#### [What the task asks]
Please reproduce, exactly and with nothing added, the line containing "O 2.671 4.873 18.33" and every line after it to the end of the records.

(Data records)
Relaxed structures: amorphous SiO2/HfO2 with an oxide layer of 50% Ba and 50% Sn

Each slab has the added oxide between SiO2 below and HfO2 above. Learned potentials melted, quenched and relaxed it. DFT then relaxed only its middle, for up to 12 steps.

A slab (Ba4Hf24O108Si24Sn4), relaxed in r2SCAN:
164
Lattice="10.5 0 0 0 10.5 0 0 0 30" pbc="T T F"
O 6.974 1.133 5.442
O 4.211 0.313 5.622
O 9.504 0.503 5.632
O 8.792 3.213 5.631
O 1.548 0.157 5.666
Si 8.408 1.641 6.03
O 10.424 8.464 6.159
Si 5.689 0.572 6.292
Si 2.854 0.858 6.338
O 9.564 5.928 6.28
Si 0.152 10.073 6.325
O 3.076 2.492 6.413
Si 8.686 4.574 6.577
O 7.142 5.053 6.558
O 6.045 9.573 6.787
Si 9.586 7.378 7.057
O 4.683 4.481 7.175
O 8.088 7.968 7.156
O 5.433 1.809 7.329
Si 4.251 2.934 7.475
Si 5.97 5.375 7.622
O 8.391 1.663 7.665
O 5.741 6.997 7.701
Si 6.633 8.383 7.699
O 2.651 0.529 7.948
O 0.504 2.255 8.003
O 0.215 10.229 7.961
O 9.149 4.119 8.071
Si 9.465 2.589 8.467
Si 1.196 0.878 8.582
O 10.138 7.206 8.59
O 3.826 2.789 9.014
O 6.43 4.784 9.058
O 6.766 9.087 9.142
O 9.268 2.18 10.009
O 1.703 1.381 10.055
Si 2.741 2.648 10.169
O 8.215 6.386 10.156
Si 9.765 6.902 10.154
O 1.956 4.034 10.289
O 4.372 8.85 10.446
Si 7.054 5.308 10.461
Si 5.923 9.368 10.498
O 5.791 0.498 10.657
O 0.052 5.66 10.84
O 9.963 8.253 11.025
O 1.825 9.34 11.059
O 7.415 3.918 11.193
O 3.732 2.449 11.44
Si 9.701 1.888 11.545
Si 0.957 4.483 11.503
O 6.063 6.112 11.499
Si 3.317 9.234 11.643
O 10.199 0.361 11.686
Si 4.835 1.266 11.735
O 6.625 8.664 11.81
O 0.212 3.087 11.944
Si 0.371 9.352 11.874
O 3.87 0.121 12.333
O 5.847 2.125 12.634
O 8.45 2.077 12.617
Si 7.165 3.086 12.561
Si 6.634 7.231 12.61
O 1.788 5.01 12.74
O 3.435 8.165 12.835
Ba 4.115 4.742 13.404
O 7.973 6.783 13.369
O 0.633 8.996 13.38
O 6.741 4.128 13.714
O 5.514 7.132 13.815
Si 4.213 8.041 14.282
Ba 0.549 6.541 14.361
O 9.486 4.498 14.517
O 4.729 9.498 14.814
Sn 7.839 5.356 14.952
O 3.236 7.238 15.225
O 6.242 1.339 15.415
Ba 9.128 2.056 15.494
O 9.581 9.981 15.67
O 3.805 3.465 15.848
Ba 1.656 9.647 15.902
Si 5.569 10.395 15.933
O 7.159 3.995 16.342
O 7.712 6.741 16.39
Sn 5.586 2.877 16.51
O 6.797 9.546 16.493
O 0.87 4.913 16.569
Sn 8.635 8.588 16.584
O 0.908 1.789 16.733
O 4.351 0.527 16.863
Sn 2.084 3.416 16.915
O 0.043 7.572 16.901
Hf 0.696 6.15 18.175
O 2.671 4.873 18.33
O 5.792 2.37 18.433
O 5.661 5.048 18.503
O 8.408 8.097 18.491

#### [Result]
O 2.671 4.873 18.33
O 5.792 2.37 18.433
O 5.661 5.048 18.503
O 8.408 8.097 18.491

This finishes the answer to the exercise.